Task requirements: Reproduce the entries exactly.

━━━ Recorded data ━━━

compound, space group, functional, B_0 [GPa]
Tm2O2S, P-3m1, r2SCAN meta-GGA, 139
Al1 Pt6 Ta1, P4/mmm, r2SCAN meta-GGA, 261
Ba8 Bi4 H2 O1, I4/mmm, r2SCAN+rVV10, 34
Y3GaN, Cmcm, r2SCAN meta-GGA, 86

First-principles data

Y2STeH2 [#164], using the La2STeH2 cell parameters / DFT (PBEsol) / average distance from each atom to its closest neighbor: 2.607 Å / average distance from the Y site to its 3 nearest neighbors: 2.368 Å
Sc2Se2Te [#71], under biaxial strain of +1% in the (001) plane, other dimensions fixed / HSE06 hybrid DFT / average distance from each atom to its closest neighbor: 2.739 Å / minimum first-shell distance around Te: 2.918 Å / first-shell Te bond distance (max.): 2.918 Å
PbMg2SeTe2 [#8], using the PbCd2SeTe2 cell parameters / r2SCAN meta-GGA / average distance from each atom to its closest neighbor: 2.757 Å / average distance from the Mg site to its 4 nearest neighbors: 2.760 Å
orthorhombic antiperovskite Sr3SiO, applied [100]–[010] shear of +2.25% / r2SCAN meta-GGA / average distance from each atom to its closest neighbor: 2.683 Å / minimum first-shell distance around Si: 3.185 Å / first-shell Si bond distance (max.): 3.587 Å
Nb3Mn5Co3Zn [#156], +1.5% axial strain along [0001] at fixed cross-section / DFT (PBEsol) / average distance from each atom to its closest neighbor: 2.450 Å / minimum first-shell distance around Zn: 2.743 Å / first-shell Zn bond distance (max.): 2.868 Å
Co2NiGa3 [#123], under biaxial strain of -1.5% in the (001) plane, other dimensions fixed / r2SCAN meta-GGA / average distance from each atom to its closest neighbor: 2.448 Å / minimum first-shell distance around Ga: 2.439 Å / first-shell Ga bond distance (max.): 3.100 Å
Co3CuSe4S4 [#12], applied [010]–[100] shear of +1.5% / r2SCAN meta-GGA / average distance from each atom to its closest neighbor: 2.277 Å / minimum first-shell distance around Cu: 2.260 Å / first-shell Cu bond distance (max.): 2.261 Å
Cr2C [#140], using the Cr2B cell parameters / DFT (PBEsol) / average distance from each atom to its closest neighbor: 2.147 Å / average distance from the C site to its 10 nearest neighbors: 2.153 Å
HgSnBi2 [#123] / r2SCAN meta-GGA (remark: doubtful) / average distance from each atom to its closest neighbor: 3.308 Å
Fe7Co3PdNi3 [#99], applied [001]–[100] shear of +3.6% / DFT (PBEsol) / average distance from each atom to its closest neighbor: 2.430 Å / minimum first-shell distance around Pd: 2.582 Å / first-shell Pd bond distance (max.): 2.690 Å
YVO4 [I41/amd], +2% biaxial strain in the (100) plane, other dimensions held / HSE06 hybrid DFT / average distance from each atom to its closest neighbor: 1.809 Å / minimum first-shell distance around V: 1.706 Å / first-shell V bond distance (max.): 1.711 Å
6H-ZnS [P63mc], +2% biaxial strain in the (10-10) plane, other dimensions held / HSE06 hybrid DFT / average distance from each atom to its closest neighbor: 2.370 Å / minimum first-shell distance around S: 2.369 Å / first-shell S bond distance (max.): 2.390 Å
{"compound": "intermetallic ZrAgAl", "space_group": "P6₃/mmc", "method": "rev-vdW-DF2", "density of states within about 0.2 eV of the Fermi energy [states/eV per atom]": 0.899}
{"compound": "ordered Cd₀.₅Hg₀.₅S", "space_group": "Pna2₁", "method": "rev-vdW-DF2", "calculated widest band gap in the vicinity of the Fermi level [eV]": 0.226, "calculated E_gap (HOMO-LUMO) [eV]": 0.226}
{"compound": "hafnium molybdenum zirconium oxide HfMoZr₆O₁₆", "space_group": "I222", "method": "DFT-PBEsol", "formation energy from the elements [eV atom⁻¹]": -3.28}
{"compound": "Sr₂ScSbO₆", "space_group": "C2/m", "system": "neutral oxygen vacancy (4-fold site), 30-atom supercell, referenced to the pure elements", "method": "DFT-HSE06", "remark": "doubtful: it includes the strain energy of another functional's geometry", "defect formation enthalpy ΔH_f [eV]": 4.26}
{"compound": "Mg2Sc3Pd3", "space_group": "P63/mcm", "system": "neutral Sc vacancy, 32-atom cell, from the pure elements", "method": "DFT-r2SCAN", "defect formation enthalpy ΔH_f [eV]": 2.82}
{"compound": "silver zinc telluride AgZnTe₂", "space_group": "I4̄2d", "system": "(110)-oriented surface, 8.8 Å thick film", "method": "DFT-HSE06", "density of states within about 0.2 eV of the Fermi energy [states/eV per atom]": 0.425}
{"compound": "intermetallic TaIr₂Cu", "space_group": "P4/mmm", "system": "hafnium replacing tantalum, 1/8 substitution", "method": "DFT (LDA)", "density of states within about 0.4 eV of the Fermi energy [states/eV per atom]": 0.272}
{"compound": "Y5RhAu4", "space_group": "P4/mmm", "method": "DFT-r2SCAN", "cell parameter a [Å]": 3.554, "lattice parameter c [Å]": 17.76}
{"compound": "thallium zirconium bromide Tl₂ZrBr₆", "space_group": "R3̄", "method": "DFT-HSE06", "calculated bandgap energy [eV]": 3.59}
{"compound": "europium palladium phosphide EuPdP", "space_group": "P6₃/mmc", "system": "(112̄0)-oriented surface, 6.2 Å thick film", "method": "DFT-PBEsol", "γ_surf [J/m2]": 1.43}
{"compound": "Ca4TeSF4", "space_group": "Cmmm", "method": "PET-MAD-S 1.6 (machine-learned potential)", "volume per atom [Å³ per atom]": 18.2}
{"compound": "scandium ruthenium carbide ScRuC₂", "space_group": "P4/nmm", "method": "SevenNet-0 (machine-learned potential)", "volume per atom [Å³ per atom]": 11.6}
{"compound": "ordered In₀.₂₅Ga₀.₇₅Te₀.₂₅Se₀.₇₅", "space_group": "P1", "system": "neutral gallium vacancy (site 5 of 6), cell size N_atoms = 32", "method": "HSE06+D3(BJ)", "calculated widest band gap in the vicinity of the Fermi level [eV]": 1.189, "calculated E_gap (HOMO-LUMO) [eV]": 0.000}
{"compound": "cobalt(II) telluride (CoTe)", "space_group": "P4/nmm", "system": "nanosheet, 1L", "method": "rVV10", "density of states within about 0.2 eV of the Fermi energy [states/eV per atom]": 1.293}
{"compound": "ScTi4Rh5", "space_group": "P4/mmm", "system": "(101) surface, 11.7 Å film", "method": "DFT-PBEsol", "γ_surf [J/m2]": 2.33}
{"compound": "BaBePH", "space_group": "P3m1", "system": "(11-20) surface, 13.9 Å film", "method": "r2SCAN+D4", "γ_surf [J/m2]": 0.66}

━━━

Problem solution:
compound, space group, functional, B_0 [GPa]
Tm2O2S, P-3m1, r2SCAN meta-GGA, 139
Al1 Pt6 Ta1, P4/mmm, r2SCAN meta-GGA, 261
Ba8 Bi4 H2 O1, I4/mmm, r2SCAN+rVV10, 34
Y3GaN, Cmcm, r2SCAN meta-GGA, 86

First-principles data

Y2STeH2 [#164], using the La2STeH2 cell parameters / DFT (PBEsol) / average distance from each atom to its closest neighbor: 2.607 Å / average distance from the Y site to its 3 nearest neighbors: 2.368 Å
Sc2Se2Te [#71], under biaxial strain of +1% in the (001) plane, other dimensions fixed / HSE06 hybrid DFT / average distance from each atom to its closest neighbor: 2.739 Å / minimum first-shell distance around Te: 2.918 Å / first-shell Te bond distance (max.): 2.918 Å
PbMg2SeTe2 [#8], using the PbCd2SeTe2 cell parameters / r2SCAN meta-GGA / average distance from each atom to its closest neighbor: 2.757 Å / average distance from the Mg site to its 4 nearest neighbors: 2.760 Å
orthorhombic antiperovskite Sr3SiO, applied [100]–[010] shear of +2.25% / r2SCAN meta-GGA / average distance from each atom to its closest neighbor: 2.683 Å / minimum first-shell distance around Si: 3.185 Å / first-shell Si bond distance (max.): 3.587 Å
Nb3Mn5Co3Zn [#156], +1.5% axial strain along [0001] at fixed cross-section / DFT (PBEsol) / average distance from each atom to its closest neighbor: 2.450 Å / minimum first-shell distance around Zn: 2.743 Å / first-shell Zn bond distance (max.): 2.868 Å
Co2NiGa3 [#123], under biaxial strain of -1.5% in the (001) plane, other dimensions fixed / r2SCAN meta-GGA / average distance from each atom to its closest neighbor: 2.448 Å / minimum first-shell distance around Ga: 2.439 Å / first-shell Ga bond distance (max.): 3.100 Å
Co3CuSe4S4 [#12], applied [010]–[100] shear of +1.5% / r2SCAN meta-GGA / average distance from each atom to its closest neighbor: 2.277 Å / minimum first-shell distance around Cu: 2.260 Å / first-shell Cu bond distance (max.): 2.261 Å
Cr2C [#140], using the Cr2B cell parameters / DFT (PBEsol) / average distance from each atom to its closest neighbor: 2.147 Å / average distance from the C site to its 10 nearest neighbors: 2.153 Å
HgSnBi2 [#123] / r2SCAN meta-GGA (remark: doubtful) / average distance from each atom to its closest neighbor: 3.308 Å
Fe7Co3PdNi3 [#99], applied [001]–[100] shear of +3.6% / DFT (PBEsol) / average distance from each atom to its closest neighbor: 2.430 Å / minimum first-shell distance around Pd: 2.582 Å / first-shell Pd bond distance (max.): 2.690 Å
YVO4 [I41/amd], +2% biaxial strain in the (100) plane, other dimensions held / HSE06 hybrid DFT / average distance from each atom to its closest neighbor: 1.809 Å / minimum first-shell distance around V: 1.706 Å / first-shell V bond distance (max.): 1.711 Å
6H-ZnS [P63mc], +2% biaxial strain in the (10-10) plane, other dimensions held / HSE06 hybrid DFT / average distance from each atom to its closest neighbor: 2.370 Å / minimum first-shell distance around S: 2.369 Å / first-shell S bond distance (max.): 2.390 Å
{"compound": "intermetallic ZrAgAl", "space_group": "P6₃/mmc", "method": "rev-vdW-DF2", "density of states within about 0.2 eV of the Fermi energy [states/eV per atom]": 0.899}
{"compound": "ordered Cd₀.₅Hg₀.₅S", "space_group": "Pna2₁", "method": "rev-vdW-DF2", "calculated widest band gap in the vicinity of the Fermi level [eV]": 0.226, "calculated E_gap (HOMO-LUMO) [eV]": 0.226}
{"compound": "hafnium molybdenum zirconium oxide HfMoZr₆O₁₆", "space_group": "I222", "method": "DFT-PBEsol", "formation energy from the elements [eV atom⁻¹]": -3.28}
{"compound": "Sr₂ScSbO₆", "space_group": "C2/m", "system": "neutral oxygen vacancy (4-fold site), 30-atom supercell, referenced to the pure elements", "method": "DFT-HSE06", "remark": "doubtful: it includes the strain energy of another functional's geometry", "defect formation enthalpy ΔH_f [eV]": 4.26}
{"compound": "Mg2Sc3Pd3", "space_group": "P63/mcm", "system": "neutral Sc vacancy, 32-atom cell, from the pure elements", "method": "DFT-r2SCAN", "defect formation enthalpy ΔH_f [eV]": 2.82}
{"compound": "silver zinc telluride AgZnTe₂", "space_group": "I4̄2d", "system": "(110)-oriented surface, 8.8 Å thick film", "method": "DFT-HSE06", "density of states within about 0.2 eV of the Fermi energy [states/eV per atom]": 0.425}
{"compound": "intermetallic TaIr₂Cu", "space_group": "P4/mmm", "system": "hafnium replacing tantalum, 1/8 substitution", "method": "DFT (LDA)", "density of states within about 0.4 eV of the Fermi energy [states/eV per atom]": 0.272}
{"compound": "Y5RhAu4", "space_group": "P4/mmm", "method": "DFT-r2SCAN", "cell parameter a [Å]": 3.554, "lattice parameter c [Å]": 17.76}
{"compound": "thallium zirconium bromide Tl₂ZrBr₆", "space_group": "R3̄", "method": "DFT-HSE06", "calculated bandgap energy [eV]": 3.59}
{"compound": "europium palladium phosphide EuPdP", "space_group": "P6₃/mmc", "system": "(112̄0)-oriented surface, 6.2 Å thick film", "method": "DFT-PBEsol", "γ_surf [J/m2]": 1.43}
{"compound": "Ca4TeSF4", "space_group": "Cmmm", "method": "PET-MAD-S 1.6 (machine-learned potential)", "volume per atom [Å³ per atom]": 18.2}
{"compound": "scandium ruthenium carbide ScRuC₂", "space_group": "P4/nmm", "method": "SevenNet-0 (machine-learned potential)", "volume per atom [Å³ per atom]": 11.6}
{"compound": "ordered In₀.₂₅Ga₀.₇₅Te₀.₂₅Se₀.₇₅", "space_group": "P1", "system": "neutral gallium vacancy (site 5 of 6), cell size N_atoms = 32", "method": "HSE06+D3(BJ)", "calculated widest band gap in the vicinity of the Fermi level [eV]": 1.189, "calculated E_gap (HOMO-LUMO) [eV]": 0.000}
{"compound": "cobalt(II) telluride (CoTe)", "space_group": "P4/nmm", "system": "nanosheet, 1L", "method": "rVV10", "density of states within about 0.2 eV of the Fermi energy [states/eV per atom]": 1.293}
{"compound": "ScTi4Rh5", "space_group": "P4/mmm", "system": "(101) surface, 11.7 Å film", "method": "DFT-PBEsol", "γ_surf [J/m2]": 2.33}
{"compound": "BaBePH", "space_group": "P3m1", "system": "(11-20) surface, 13.9 Å film", "method": "r2SCAN+D4", "γ_surf [J/m2]": 0.66}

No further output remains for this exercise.